TASK DESCRIPTION: From the entries below, gather every line containing the string "Remark".

++++ RECORDED INFORMATION ++++

Formula & Case & Functional & Remark & Result \\
\hline
amorphous InGaZnO4 of low density (5.24 g/cm³) & In atom (bonded to 5 O; 3.79 Å from the defect) at an O vacancy holding two H (charge 0; as two H on metals; the missing O was bonded to 1 In, 1 Ga and 1 Zn; nearest metals Ga at 1.7 Å, Zn at 1.8 Å, In at 2.7 Å, Zn at 2.8 Å and In at 3.5 Å) & HSE06 on r²SCAN geometries & such values missed their lab check, which had only other elements; a learned potential made the glass & quadrupole coupling C_Q of ¹¹⁵In 282 MHz \\
methylated amorphous SiO2 (a model of SiOCH), with 2.8 Si-CH3 and 1.4 OH per nm² & reaction C2F3O2* + H2 → CF3COOH + H* at a full inhibitor layer of CF3COOH (bound by CF3COOH + OH* → C2O2F3* + H2O; 0.7 per nm²), 1.45 nm² cell & ωB97M-V//r²SCAN+rVV10 & r2SCAN+rVV10 missed its lab check on layers' densities and losses; one patch of a glass that a learned potential made; the slab may have a lower form & activation barrier (from the adsorbed state) 2.03 eV; transition-state energy (relative to the separated reactants) 1.93 eV; reaction energy (from the separated reactants to the adsorbed products) 0.70 eV; reaction energy (from the separated reactants to the separated products) 1.09 eV; desorption energy of the gaseous product 0.39 eV \\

Ta6Nb5V3B8C8 (Cm)
functional: r2SCAN
shear modulus: 223 GPa
Young's modulus: 539 GPa

NaNbSiO5 (P21/c)
functional: r2SCAN
shear modulus: 54 GPa
Young's modulus: 135 GPa

In2Cs3Sb3 (Cmcm, no. 63)
functional: r2SCAN
shear modulus: 11 GPa
Young's modulus: 26 GPa

RbCuZrS3 (P21/m)
functional: r2SCAN
shear modulus: 24 GPa
Young's modulus: 61 GPa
Simulation summary

Q: What does r2SCAN+rVV10 give for CdZn₂BeTe₄ (I-42m, No. 121)?
A: The volume per atom is 27.9 A^3/atom.

Q: What does PBEsol give for Pt₈Ag₁₄F (P2/m, No. 10)?
A: The volume per atom is 15.8 A^3/atom.

Task: estimate the r2SCAN result for Li₃U₃Sb₄ (I-43d, No. 220).
Answer: volume per atom 24.0 A^3/atom

Task: estimate the HSE06 result for In₄AlAs₅ (R3m, No. 160).
Answer: volume per atom 27.3 A^3/atom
DFT results

Formula  Symmetry  Case  Method  Surface energy [J/m2]
orthorhombic Bi$_7$La$_3$(100)  Cmmm, No. 65  9.7 Å thick  r²SCAN  0.41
At the DFT-r2SCAN level, ordered Ni2Si0.5Ge0.5 (#187) shows a DOS within ~0.2 eV of E_F of 0.558 states/eV per atom.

DFT results

| Crystal | Symmetry | Case | Theory | Remark | Work function Φ [eV] |
|---|---|---|---|---|---|
| orthorhombic W₂GeSi₃ (010) surface | Amm2 | 9.1 Å film | PBEsol | - | 4.46 |
| hexagonal Sn₅Ba (112̄0) surface | P6/mmm | 5.3 Å film | LDA | doubtful | 3.67 |
| HfCo | - | (110)-cut slab, about 9 Å thick, with Sn for the outermost Hf | PBE | - | 4.48 |
| Li2Si | R-3m | (11-20) surface, 4.3 Å film | PBE+D3(BJ) | - | 2.85 |
| tetragonal Al₂NiNb (100) surface | I4̄m2 | 5.7 Å film | PBEsol | - | 4.30 |
| monoclinic ZrHfS₃Te | Cm | two-dimensional (2D) nanosheet, 2 layers | LDA | doubtful | 5.29 |
| rhombohedral NiPd (101̄0) surface | R3̄m | 4.6 Å film | PBEsol | - | 5.04 |
| tetragonal InCo₂Zr₂ (100) surface | P4/mbm | 10.6 Å film | PBEsol | - | 3.63 |
| rhombohedral GaSbSe₂Te | R3m | two-dimensional (2D) nanosheet, 3 layers | LDA | doubtful | 5.48 |
| ReMoS₄ | - | neutral S vacancy (next to 2 Mo and 1 Re) in a sheet, 36-atom cell | PBEsol | - | 4.47 |
| orthorhombic Sn₄Cu (110) surface | Ccce | 8.5 Å film | PBEsol | - | 4.01 |
| rhombohedral Nb₂CN (112̄0) surface | R3̄m | 4.7 Å film | PBEsol | - | 4.08 |
| monoclinic CoOsSb₄ (110) surface | P2/m | 5.6 Å film | PBE | - | 4.02 |
| tetragonal CoMo (101) surface | P4/mmm | 4.3 Å film | PBEsol | - | 4.95 |
| tetrataenite (FeNi) | - | (101)-oriented surface, 8.1 Å film | PBE | - | 4.76 |
| TaNb2C3 | P-3m1 | (10-10) surface, 5.4 Å film | PBEsol | - | 4.07 |
| GeIn₂Te₄ | - | two-dimensional (2D) nanosheet | WC | - | 5.20 |
| monoclinic PtHfS₂Te₂ | Pm | two-dimensional (2D) nanosheet, 1 layer | r²SCAN+rVV10 | - | 5.35 |
| Ti2HfCN2 | Imm2 | (010) surface, 8.7 Å film | r2SCAN | - | 2.92 |
| NiAl | - | (110) film, about 8 Å thick | PBE | - | 4.62 |
| tetragonal NiCoSi₄ (100) surface | P4/nmm | 5.6 Å film | PBE | - | 4.90 |
| rhombohedral WVCN (112̄0) surface | R3m | 4.5 Å film | PBEsol | - | 4.66 |
| D022 Pd₃Nb (100) surface | I4/mmm | 7.8 Å film | r2SCAN | - | 4.67 |
| orthorhombic Ni₂GeSi (110) surface | Pmm2 | 9.0 Å film | PBEsol | - | 4.75 |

++++

FINAL ANSWER:
Formula & Case & Functional & Remark & Result \\
| Crystal | Symmetry | Case | Theory | Remark | Work function Φ [eV] |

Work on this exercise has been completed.